### TASK DETAILS:
Show each line from the records below in which the word "density" occurs.

### Stored data:
__________________________________________________

{"compound": "YBO2Te", "space_group": "Cmc21", "method": "ML-r²SCAN", "mass density [g/cc]": 4.08}
{"compound": "LaC6", "space_group": "Pm-3m", "method": "ML-r²SCAN", "mass density [g/cc]": 4.57}
{"compound": "Ca3Mg3Zr6MoAu3", "space_group": "R3m", "method": "ML-r²SCAN", "ε″ (interband, 2 eV)": 21.3}
{"compound": "Zr2Si", "space_group": "P-62m", "method": "ML-r²SCAN", "real dielectric function ε1(633 nm)": -3.8}
{"compound": "IrPt3P4", "space_group": "Pm", "method": "ML-r²SCAN", "volume-normalized absorption cross section of a small nanosphere in water (700–1350 nm) [μm²/μm³]": 5.67}
{"compound": "Nb2N3F", "space_group": "C2/m", "method": "ML-r²SCAN + spin-orbit coupling", "spin splitting ΔCB [meV]": 0.0}
{"compound": "YTiRu2", "space_group": "P4/mmm", "method": "ML-r²SCAN", "ε″ (interband, 0.5 eV)": 24.9}
{"compound": "MgZn5", "space_group": "P6/mmm", "method": "ML-r²SCAN", "dielectric loss factor ε″ at 633 nm wavelength": 35.4}
{"compound": "Y8P3OFe4", "space_group": "R-3m", "method": "ML-r²SCAN", "reflectance at 650 nm [%]": 43.7}
{"compound": "BaMg4Rh2", "space_group": "R-3m", "method": "ML-r²SCAN", "mass density [g/cc]": 4.60}
{"compound": "Se3Cu4Ga", "space_group": "Pmmm", "method": "ML-r²SCAN", "MFA critical temperature Tc [K]": 86}
{"compound": "Hf2Nb5Ga", "space_group": "I4/mmm", "method": "ML-r²SCAN", "volume-normalized absorption cross section of a small nanosphere in water (400–700 nm) [μm²/μm³]": 14.0}
{"compound": "Ba2AsN", "space_group": "Cmcm", "method": "ML-r²SCAN", "ε″ (interband, 1.25 eV)": 3.32}
{"compound": "Sr4CuMgW2O12", "space_group": "P4/m", "method": "ML-r²SCAN shifted to the HSE06 gap", "threshold energy for direct absorption of 10 per micrometer [eV]": 3.92}
{"compound": "Ba2LaV3O11", "space_group": "P21/c", "method": "ML-r²SCAN+U", "tensile modulus [GPa]": 73}
{"compound": "Mg3BeSe4", "space_group": "P-43m", "method": "ML-r²SCAN+rVV10 and r²SCAN", "largest longitudinal piezoelectric modulus d [pC/N]": 3.1}
{"compound": "Cs3Na3Al6Cd2Bi6As4", "space_group": "P-1", "method": "ML-r²SCAN+rVV10", "splitting of the top two valence bands [eV]": 0.117}
{"compound": "Nb6ScCu", "space_group": "R-3", "method": "ML-r²SCAN", "ε″ (interband, 0.75 eV)": 86}
{"compound": "Sc12Co6Se", "space_group": "R-3", "method": "ML-r²SCAN", "θCW [K]": 150}
{"compound": "La3Rh6Bi5", "space_group": "Pmmn", "system": "neutral Bi-site vacancy (V_{Bi})", "method": "ML-r²SCAN", "change in net magnetic moment per vacancy [μ_B]": 0.000}
{"compound": "LaPoF", "space_group": "P-6m2", "method": "ML-r²SCAN", "highest e31,f under substrate clamping [C/m2]": 0.68}
{"compound": "LaAsS4", "space_group": "I41/acd", "method": "ML-r²SCAN", "atomic volume [Å3/atom]": 26.3}
{"compound": "MgZrV6CrRu", "space_group": "P4/mmm", "method": "ML-r²SCAN", "dielectric loss factor ε″ at 633 nm wavelength": 28.8}
{"compound": "Co (0001) deposited on Nb-ended NbB2 (0001) (aluminium diboride structure)", "method": "ML-r²SCAN+rVV10", "remark": "this method failed a lab check", "contact angle θ [deg]": 7}
{"compound": "WCrFePt", "space_group": "F-43m", "method": "ML-r²SCAN", "average interband contribution to Im(ε) in the 800–2500 nm range": 50.5}
{"compound": "amorphous Ge48S31Se21", "method": "ML-r²SCAN+rVV10", "remark": "a learned potential made the glass", "average number of nearest neighbors per atom": 2.9}
{"compound": "Mn", "space_group": "I-43m", "method": "ML-r²SCAN", "vibrational free energy F_vib at T = 100 K [meV per atom]": 29.1}
{"compound": "Cu2HgSe3", "space_group": "P31m", "method": "ML-r²SCAN", "ε″ (interband, 1.25 eV)": 7.1}
{"compound": "KBa2AsO", "space_group": "P21/m", "method": "ML-r²SCAN+rVV10 shifted to the HSE06 gap", "threshold energy for direct absorption of 10 per micrometer [eV]": 2.38}
{"compound": "ZnCr2O4 (100) grown on Sb2Se3 (100), fit 2", "method": "ML-r²SCAN+rVV10 with HSE06 band edges", "conduction band offset of ZnCr2O4 with respect to Sb2Se3 [eV]": 1.45}
{"compound": "La2Mn3AlP4", "space_group": "C2/m", "method": "ML-r²SCAN", "CIELAB lightness L*": 71.4}
{"compound": "Ti2Mn4Ga3", "space_group": "P-3m1", "method": "ML-r²SCAN", "cohesive energy [eV/atom]": 3.71}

__________________________________________________

### OUTPUT FOR THIS EXERCISE:
{"compound": "YBO2Te", "space_group": "Cmc21", "method": "ML-r²SCAN", "mass density [g/cc]": 4.08}
{"compound": "LaC6", "space_group": "Pm-3m", "method": "ML-r²SCAN", "mass density [g/cc]": 4.57}
{"compound": "BaMg4Rh2", "space_group": "R-3m", "method": "ML-r²SCAN", "mass density [g/cc]": 4.60}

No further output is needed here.